| Task instructions |
Please repeat, from the entries that follow, the lines from the one containing "InSb/GaAs0.5P0.5 on InAs(001)" through the one containing "Rb₃Pb₂US₆ & C2/m" exactly, adding nothing.

· · · · ·

Neural-network predictions (not calculations).

crystal	method	remark	result
amorphous SiO2-ZnO-Al2O3 (44.3 mol% ZnO and 8.1 mol% Al2O3, balance SiO2)	ML-r2SCAN+rVV10	a learned potential made the glass	Young's modulus E 79 GPa
amorphous As26Se47Te27	ML-r2SCAN with HSE06's shift	a learned potential made the glass; this method failed a lab check	predicted Tauc-plot optical bandgap 1.0 eV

## In2O2Te (space group I4/mmm), neutral O vacancy, O-rich
ML-r2SCAN results
E_form: 3.47 eV

## InAs1−xSbx (x = 0.0625)/In0.1875Al0.0625Ga0.75As0.125Sb0.875 interface, strained to InAs (001)
ML-HSE06 with spin–orbit coupling results
remark: this method failed a lab check
conduction-band offset (In0.1875Al0.0625Ga0.75As0.125Sb0.875 minus InAs0.9375Sb0.0625): 0.76 eV

## glassy As29Te38Se33 (at.%)
ML-r²SCAN+rVV10 results
remark: a learned potential made the glass
Young's modulus of elasticity: 16.9 GPa

## Hf (space group No. 194), Rh in dilute solid solution
ML-r2SCAN results
heat of solution ΔH_sol from the pure element: -0.20 eV

## glassy Sb58S42 (at.%)
ML-r²SCAN with HSE06's shift results
remark: a learned potential made the glass; this method failed a lab check
predicted Tauc optical gap: 0.70 eV

## LaAlO3/BaTixGe1−xO3 (x = 0.5) interface, strained to SrTiO3 (001)
an ML model of a dielectric-dependent hybrid with spin–orbit coupling results
remark: this method failed a lab check
valence-band offset (LaAlO3 minus BaTi0.5Ge0.5O3): -0.07 eV

## (001) Os3Ge surface (space group No. 59)
an ML model of the study of adsorption in HSE06+D4 (starting from r²SCAN's structures) results
HSE06+D4 adsorption energy of sulfur: -1.69 eV

## C24H20BrNO3 (space group No. 1)
ML-r2SCAN results
εs: 3.86

## NaLiB2C2 (space group P-6m2), (0001) surface
ML-r2SCAN results
IP: 2.17 eV

## glassy Hf11Co5Si78H6 (at.%, mass density 2.433 g cm⁻³)
ML-r²SCAN+rVV10 results
remark: a learned potential made the glass
E_form: 0.09 eV atom⁻¹

## ScTiN2 (space group No. 123), N vacancy hopping, path: the easiest
ML-r²SCAN on a learned potential's paths results
diffusion barrier: 3.38 eV

## R-3m RbErS2(0001) on Fm-3m GeTe(111)
ML-r²SCAN+rVV10 with HSE06 band edges results
remark: 4f levels left out
valence-band offset (RbErS2 minus GeTe): -0.13 eV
ML estimates for possibly hypothetical materials

compound  symmetry  functional  Drude plasma energy ħΩ_p [eV]
Au2GaAl6  Immm  ML-r2SCAN  5.79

# ML estimates for possibly hypothetical materials (not calculations)

PdCuTl₂O₆ [No. 14] was studied in ML-r2SCAN+U, where its theoretical density equals 9.5 g/cm³.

Crystal & Space group & Case & Theory & Remark & Result \\
\hline
amorphous Sb15Ge3Te78Se4 & - & - & ML-r²SCAN+rVV10 & a learned potential made the glass & Young's modulus 20.1 GPa \\
Li2Sc4CdGeS14 & P-1 & - & ML-r2SCAN & - & predicted band gap 1.80 eV \\
TaW₄Pd₅ & P4/mmm & - & ML-r2SCAN & - & formation energy -0.06 eV/atom \\
Pt alloyed with I (T = 800 K) & - & - & ML-r2SCAN & - & free energy of segregation to grain boundaries -0.98 eV \\
zircon-type HfSiO₄ (100) contacted by orthorhombic NiSi (011) & - & - & ML-r²SCAN+rVV10 with HSE06 band edges & this method failed a lab check & electron barrier 2.22 eV \\
VPd₃ & I4/mmm & single V ↔ Pd site swap, charge: 0 & ML-r2SCAN & - & energy to exchange two nearby atoms 0.76 eV \\
Pt₃In deposited on CdZnTe₂ (001) & - & - & ML-r2SCAN & - & interface energy 0.65 J/m² \\
Li₄MnW₃O₁₂ & P2 & - & ML-r²SCAN+U & - & hole mass 13.1 m_e \\
NiTl & P6₃/mmc & (20-21) surface plane & ML-r2SCAN & - & work function 3.95 eV \\
In₂UMoO₈ & Cmmm & (021) surface plane & ML-r²SCAN+U+rVV10 & - & ionization potential 5.56 eV \\
Cr₂NiP₃ & C2/m & (001) surface plane & ML-r2SCAN & - & surface energy 1.41 J/m2 \\
ZnBiNbO₆ & P-31c & neutral missing niobium atom, under niobium-rich conditions & ML-r2SCAN & - & formation energy 13.47 eV \\
CdMnGa₄S₈ & P-4 & - & ML-r²SCAN+rVV10 & - & electron effective mass 0.40 m_e \\
barium zirconium trisulfide & Pnma & - & ML-HSEsol & - & predicted band gap 1.69 eV \\
FeTe2 & Pnnm & Sb on Te's site, in the growth that favours it most & ML-r²SCAN with HSE06 band edges & further charges may be stable & formation energy with Fermi level in mid gap 0.38 eV \\
hafnium pentatelluride & Cm & - & ML-r²SCAN+rVV10 & without LO-TO splitting & highest zone-center phonon 193 cm-1 \\
ordered Hg₀.₈Zn₀.₂S & R3m & (11-20) surface plane & ML-r²SCAN+rVV10 & - & ionization potential 5.77 eV \\
InSb/GaAs0.5P0.5 on InAs(001) & - & - & ML-HSE06+SOC & this method failed a lab check & electron barrier from the first layer into the second -0.33 eV \\
Rb₃Pb₂US₆ & C2/m & (31-1) surface plane & ML-r²SCAN+rVV10 & - & surface energy 0.38 J/m2 \\
SrZrO₃/PbZr₀.₅Ti₀.₅O₃ heterostructure, strained to Ba₀.₅Ca₀.₅Hf₀.₂₅Sn₀.₇₅O₃ (001) & - & - & an ML model of a dielectric-dependent hybrid+SOC & this method failed a lab check & hole barrier from the first layer into the second -1.41 eV \\
Zn₃Ga₅ & P4/mmm & (100) surface plane & ML-r2SCAN & - & work function 4.22 eV \\
FrCoF₃ & Pm-3m & - & ML-r²SCAN+U and HSE06 & - & static dielectric constant 7.4 \\
Y₂HgS₄ & Pnma & (001) surface plane, from the bulk band edges & ML-HSE06 & - & ionization potential 6.84 eV \\
caesium selenide & P2₁/c & (11-1) surface plane & ML-r2SCAN & - & surface energy 0.17 J/m2 \\
ordered TiAl₁.₇₅Ga₀.₂₅N₂O₂ & P-1 & - & ML-r²SCAN+rVV10 & - & predicted band gap 1.74 eV \\
CaNb2O4 & Pbcm & (001) surface & ML-r2SCAN & - & ionization potential 2.55 eV \\
CoNi10GeO13 & Cc & - & ML-r²SCAN+U & - & predicted band gap 2.42 eV \\
LaAl₀.₂₅Y₀.₇₅O₃/BaSnO₃ heterostructure, strained to PbSnO₃ (001) & - & - & an ML model of a dielectric-dependent hybrid+SOC & this method failed a lab check & electron barrier from the first layer into the second -3.96 eV \\
amorphous Se₄₃S₃₂As₁₆Ge₉ & - & - & ML-r²SCAN+rVV10 & a learned potential made the glass & formation energy -0.04 eV/atom \\
Cu11Si2Ni15 & I4/m & - & ML-r2SCAN & - & plasma frequency 4.03 eV \\
Pd (001) in contact with B-terminated aluminium diboride-structured AlB₂ (0001) & - & - & ML-r²SCAN+rVV10 & this method failed a lab check & work of separation 4.31 J/m² \\
TiO₂ (112) [I4₁/amd]/cubic V₃Sb (100), fit 4 & - & - & ML-r²SCAN+rVV10 & this method failed a lab check & work of separation 2.40 J/m² \\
Estimates, from a fitted model

# ML-estimated formation enthalpy [eV/atom]; ML-estimated bulk modulus [gigapascals]
K₃AsS₄ | -1.04 19
V₄Te₈Re₂ | -0.36 42
FeMnO₃ (R3̄) | -1.87 180
TlCl3 (Pnma) | -0.81 13
K2W | 0.32 10
Rb₃SF | -1.87 23
Ce₀.₁Ti₀.₉C₀.₇₄O₀.₁₄ | -1.23 210
AgTiF₅ | -2.84 30
CuSeCl7 | -0.48 10
Gd₇O | -0.81 49
AlSe | -0.98 30
Li₂Zn(WO₄)₂ | -2.26 100
Ge₂Rh (Pa3̄) | -0.39 150
SbS | -0.27 27
Ba₀.₀₄Sr₁.₉₆Fe₂O₅ (Ima2) | -2.44 130
Mg0.2425Co0.7275Ga1.98O4 | -2.14 200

# A fitted model's guesses for known or invented materials

According to ML-HSE06, rhombohedral SrTi₂PbO₄ (R3m, No. 160) has a predicted bandgap energy of 0.00 eV. According to ML-HSE06, rhombohedral SRhRu₆ (R3̄, No. 148) has a predicted bandgap energy of 0.00 eV. According to ML-GW (G0W0 from r2SCAN), triclinic K₂InGaW₄O₁₆ (P1̄, No. 2) has a predicted bandgap energy of 5.71 eV. According to ML-HSE06, Li3NbS3O (C2/m) has a predicted bandgap energy of 2.72 eV. According to ML-HSE06, tetragonal Si₂BSeN₂F₁₅ (I4̄m2, No. 119) has a predicted bandgap energy of 6.00 eV. At the ML-HSE06 level, monoclinic Y₂MgSnF₁₀ (C2, No. 5) shows a predicted bandgap energy of 5.60 eV. According to ML-DD-r2SCANH with spin-orbit coupling, orthorhombic Na₃Cd₃H₂I₆ (I2₁2₁2₁, No. 24) has a predicted bandgap energy of 3.83 eV. At the ML-HSE06 level, triclinic Ba₃Ga₆Si₂O₁₆ (P1, No. 1) shows a predicted bandgap energy of 5.18 eV. At the ML-DD-RSH-CAM with spin-orbit coupling level, triclinic CaSb₂O₆ (P1̄, No. 2) shows a predicted bandgap energy of 6.05 eV. At the ML-GW (G0W0 from r2SCAN) level, Cs2RbKI4 (P2/m) shows a predicted bandgap energy of 6.37 eV. According to ML-HSE06, hexagonal Th₂ScTl₃Os₂O₁₂ (P6₃/mmc, No. 194) has a predicted bandgap energy of 1.51 eV. According to ML-HSE06, monoclinic CaYMo₃O₁₃ (Pm, No. 6) has a predicted bandgap energy of 2.14 eV. At the ML-HSEsol level, Mg7Al8GeSb16 (P1) shows a predicted bandgap energy of 1.08 eV. According to ML-HSE06, Na4Nd3MoO8 (R-3m) (remark: 4f levels left out) has a predicted bandgap energy of 3.06 eV. According to ML-HSE06, LaGaRu (R-3m) has a predicted bandgap energy of 0.00 eV. According to ML-HSE06, tetragonal EuPt₂As₂ (P4/nmm, No. 129) has a predicted bandgap energy of 0.00 eV.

According to ML-r2SCAN+rVV10, amorphous Ge–Y–B–O (17.9 at.% Ge, 14.6 at.% Y, 4 at.% B and 63.6 at.% O) (remark: a learned potential made the glass) has an energy of formation from the elements of -2.65 eV atom⁻¹.
According to ML-r2SCAN+rVV10, FeSc2TaS6 [I41/amd, #141] has a bulk modulus B0 of 76 GPa.
At the ML-r2SCAN on a learned potential's paths level, Fe migration by the interstitial mechanism in Fe2MnZn [I4mm] (path: the easiest) shows an activation energy for migration of 0.32 eV.
At the ML model of the study of adsorption in HSE06 (starting from r2SCAN+rVV10's structures) level, a Hf2Ti9CN2(11-20) slab [P-6m2, #187] shows a H adsorption energy (HSE06) of -1.33 eV.
At the ML-r2SCAN+rVV10 level, BaP2N4 [P6322, #182] shows a conduction-band effective mass of 0.85 m_e.
According to ML-r2SCAN+rVV10, amorphous GaGe (atomic ratio Ga:Ge = 59:41) (remark: a learned potential made the glass) has a modulus of elasticity of 78 GPa.
According to ML-HSE06, amorphous Al–La–Si–O (17.8 at.% Al, 13.9 at.% La, 6.9 at.% Si and 61.4 at.% O) (remark: a learned potential made the glass) has a predicted band gap including tail states of 5.43 eV.
At the ML-HSE06 level, In2Mo2Se7 [C2/m] shows a predicted energy gap of 0.30 eV.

Surrogate-model predictions for possibly hypothetical materials (not simulated directly)

ML-r2SCAN shifted to the HSE06 gap predicts that CsY7MgSb8Pt7 (C2) has a n at 589 nm of 4.6.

Estimates, from a fitted model

Columns: ML-estimated volume per atom V₀ [Å³]; ML-estimated thermal conductivity [W/(cm K)]; ML-estimated Young's modulus [GPa]
NiHoSi = 16.74 0.14 167
MoHgHCl5O2 = 21.7 0.0065 18.6
SbBrF6 = 17.59 0.014 18.4
MnH4O6Br2N2 = 13.35 0.013 22.7
NdAgSe2 [P21/c, monoclinic] = 24.7 0.009 65
AgKCl2 [Cmcm, orthorhombic] = 25.6 0.0077 23.7
Al2IrSi3 = 15.27 0.14 199
H4K2O5V = 12.01 0.012 38.4
SmCuW2O7.76Se0.24 = 13.22 0.018 104
KScAs2H2S8 [C2/c] = 22.5 0.012 25.5
Rb3SbO4 = 21.0 0.015 35.1
Cu2K = 21.4 0.55 40.5
AgIn2O3Br = 16.82 0.025 68
Na4Tl2P3O12 = 12.75 0.020 70
AgH8C2O4F2Cl [P21/c, monoclinic] = 10.37 0.0077 17.7
PrK3F6 = 18.85 0.016 41.2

# Machine-learning estimates for possibly hypothetical materials (not simulated directly)

With ML-r2SCAN, we obtain for orthorhombic ZnInPSe (space group No. 31) a high-frequency dielectric constant ε∞ (r2SCAN) of 7.93.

BaNiPuO₆ (P2₁/c) by ML-r2SCAN+U and HSE06 → highest polar longitudinal frequency 778 cm-1
RhSiSe (P2₁/c) by ML-r²SCAN → highest polar longitudinal frequency 448 cm-1
NaDyHfS₄ (R3) by ML-PBEsol+U → highest polar longitudinal frequency 350 cm-1
CdNd2O4 (Pnma) by ML-r2SCAN+U and HSE06 → highest polar longitudinal frequency 636 cm-1
C₂H₅BrN₆PbS (P2₁/c) by ML-r2SCAN+rVV10 and r2SCAN → highest polar longitudinal frequency 3628 cm-1
Ag₂CdSiSe₄ (Pmn2₁) by ML-r²SCAN → highest polar longitudinal frequency 428 cm-1
Mg3Si4NiO12 (Cmmm) by ML-r²SCAN → highest polar longitudinal frequency 1084 cm-1
Si₅Se₆S₄ (I4̄) by ML-r2SCAN and HSE06 → highest polar longitudinal frequency 583 cm-1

Values estimated by a neural network for real and hypothetical materials (not first-principles results).

[ML-r2SCAN with hybrid band edges] amorphous Tb0.9Hf0.1O1.55 on GaN (remark: a learned potential made the glass; this method failed a lab check; 4f levels left out): conduction-band offset ΔE_c (Tb₀.₉Hf₀.₁O₁.₅₅ minus GaN) = 1.34 eV
[ML-r2SCAN+rVV10] La₂O₃-Al₂O₃-Ga₂O₃-ZrO₂ glass (molar ratio 42.1:36.4:8.4:13.1) (remark: a learned potential made the glass): Young's modulus E = 95 GPa
[ML-HSE06] ordered MgSn₀.₅Ge₀.₅P₂ (I4̄): electronic part of the relative permittivity (ε_el) = 7.94
[ML-r2SCAN+U+rVV10] rubidium nickel chloride (RbNiCl₃) (P6₃/mmc), (101̄3) surface plane, from the bulk band edges: E_vac − E_VBM = 7.26 eV
[ML-r2SCAN] ordered Sr₃Mg₀.₅Cd₁.₅Sn₂O₉ (010) surface (P2₁/c): E_vac − E_VBM = 5.73 eV
[ML-r2SCAN+D3] Se₅₉Te₂₄Si₁₇ glass (remark: a learned potential made the glass): E_form = -0.18 eV per atom
[ML-r2SCAN+rVV10 with HSE06 band edges] La3CuSiSe7 (P63), Y on La's site (remark: further charges may be stable): acceptor ionization energy (0/-) = 2.28 eV
[ML-r2SCAN on a learned potential's paths] Ge₄Ni₂O (Fd3̄m), migration of the oxygen interstitial, path: the easiest: migration barrier E_m = 0.80 eV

Machine-learning estimates for real and hypothetical materials (not calculations):

formula; symmetry; system; functional; result
Li2Mn3Ru; C2/m; -; ML-r2SCAN; plasma frequency 2.2 eV
Ag19 Re2 Ti8 Zn3; P4; -; ML-r2SCAN; formation energy 0.0 eV per atom
Ag1 Ba2; Fd-3m; (221) slab; ML-r2SCAN; surface energy 0.4 J/m²
C21H15NO3; P-1; -; ML-PBEsol; electronic permittivity 3.3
Estimates, from a fitted model

# ML-estimated band gap [electron volts]; ML-estimated volume per atom [Å³ per atom]; ML-estimated bulk modulus [GPa]
MgLiPSe$_{4}$ | 2.35, 23.8, 31
ZnTb$_{2}$Se$_{4}$ | 1.84, 26.6, 60
MgTa2GeS4 | 1.10, 17.79, 100
BSr$_{6}$BrO$_{7}$ | 4.87, 17.64, 76
FeTe$_{9}$ | 0.60, 30.8, 26
Hg3Te2C2N4 | 2.28, 21.5, 28
Cd4Sn0.01Ge0.99S6Rh0.005 [Cc] | 2.50, 23.6, 44
Rb$_{2}$AgBiI$_{2}$Br$_{4}$ [Fm-3m] | 2.12, 37.3, 21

tetragonal SrMgIrGe$_2$ (I$\bar{4}$m2, #119); ML-DFT (r2SCAN); resistivity times mean free path along best axis 14 ×10⁻¹⁶ Ω m²
Ge3MoSe8 (P-6m2), at 300 K; ML-r²SCAN+rVV10; isochoric heat capacity 1.6 MJ/(m³ K)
Pt3NiNb2 in P6_3/mmc; ML-r²SCAN; elastic stiffness C12: 166 GPa
SnYP3O12 in R3c; ML-r²SCAN+U; m_e* (∥ ab): 1.33 m_0
OsTiS in Pnma; ML-r²SCAN; F_vib(1000 K): -310 meV/atom
SnNa4Ge2O8 in P-1; ML-r²SCAN; estimated dE_g^dir/d ln V: -3.83 eV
AsSCl (space group P2$_1$/c, No. 14) | ML-r2SCAN+rVV10 shifted to the HSE06 gap | onset of direct absorption at 1 per μm 3.26 eV
C$_6$H$_{18}$F$_2$N$_{18}$CaO$_4$ (space group P1, No. 1) | ML-r2SCAN+rVV10 shifted to the HSE06 gap | onset of direct absorption at 1 per μm 5.37 eV
RbAuBrCl$_2$ (space group C2/m, No. 12) | ML-r2SCAN+rVV10 shifted to the HSE06 gap | onset of direct absorption at 1 per μm 1.18 eV
NaSn$_3$P$_3$ (space group Pmc2$_1$, No. 26) | ML-r2SCAN+rVV10 shifted to the HSE06 gap | onset of direct absorption at 1 per μm 1.83 eV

{"formula": "CaFe5Si3", "sg": "Cmcm", "xc": "ML-r2SCAN, quasi-harmonic to first order", "r2SCAN-calculated average linear thermal expansivity at room temperature [ppm/K]": 11}
{"formula": "Sr2ZnP2", "sg": "Pc", "xc": "ML-r2SCAN+rVV10", "estimated band-gap energy [eV]": 1.1}
{"formula": "CdAg4Ge3As4Cl24", "sg": "P312", "xc": "ML-r2SCAN+rVV10", "estimated band-gap energy [eV]": 2.5}
{"formula": "CsInTe", "sg": "Pnma", "xc": "ML-r2SCAN meta-GGA", "modulus of rigidity (G) [GPa]": 4.9}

Properties predicted by machine learning for real and hypothetical materials (not simulated directly)

## monoclinic copper mercury tin selenide (Cu₂Hg₂SnSe₅) (P2₁, no. 4)
ML-GW (G0W0@HSE06) results
estimated band gap: 0.22 eV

Estimates, from a fitted model

# ML-estimated Youngs modulus [GPa]; ML-estimated formation enthalpy per atom [eV/atom]; ML-estimated Debye temperature [kelvin]; ML-estimated average atomic volume [Å³/atom]
In$_2$La | 80 -0.58 220 28.3
AlC$_4$SiZr$_6$ | 280 -0.96 570 15.22
Al$_2$CaO$_7$Tm$_2$ | 270 -3.69 600 10.75
MnSn0.1667Zn0.1533Cu0.0133C0.3333 | 180 -0.12 390 12.37
Fe$_{1.8}$Ru$_{0.2}$P | 240 -0.49 480 11.37
AlMo$_5$P$_2$ (I4/mcm) | 280 -0.45 450 14.27
Hf$_{0.8}$Ti$_{0.2}$C$_{0.87}$ | 420 -1.06 560 12.67
Sb$_{1.7}$As$_{0.3}$O$_3$ | 49 -1.45 250 16.36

Within ML-r2SCAN+rVV10, the monolayer InSe/Ir(100) interface is found to have a unrelaxed work of separation of 2.04 J/m².
GaAlSe2S in P-3m1 was studied in ML-r2SCAN+rVV10, where its formation energy equals -0.89 eV/atom.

· · · · ·

| Exercise result |
InSb/GaAs0.5P0.5 on InAs(001) & - & - & ML-HSE06+SOC & this method failed a lab check & electron barrier from the first layer into the second -0.33 eV \\
Rb₃Pb₂US₆ & C2/m & (31-1) surface plane & ML-r²SCAN+rVV10 & - & surface energy 0.38 J/m2 \\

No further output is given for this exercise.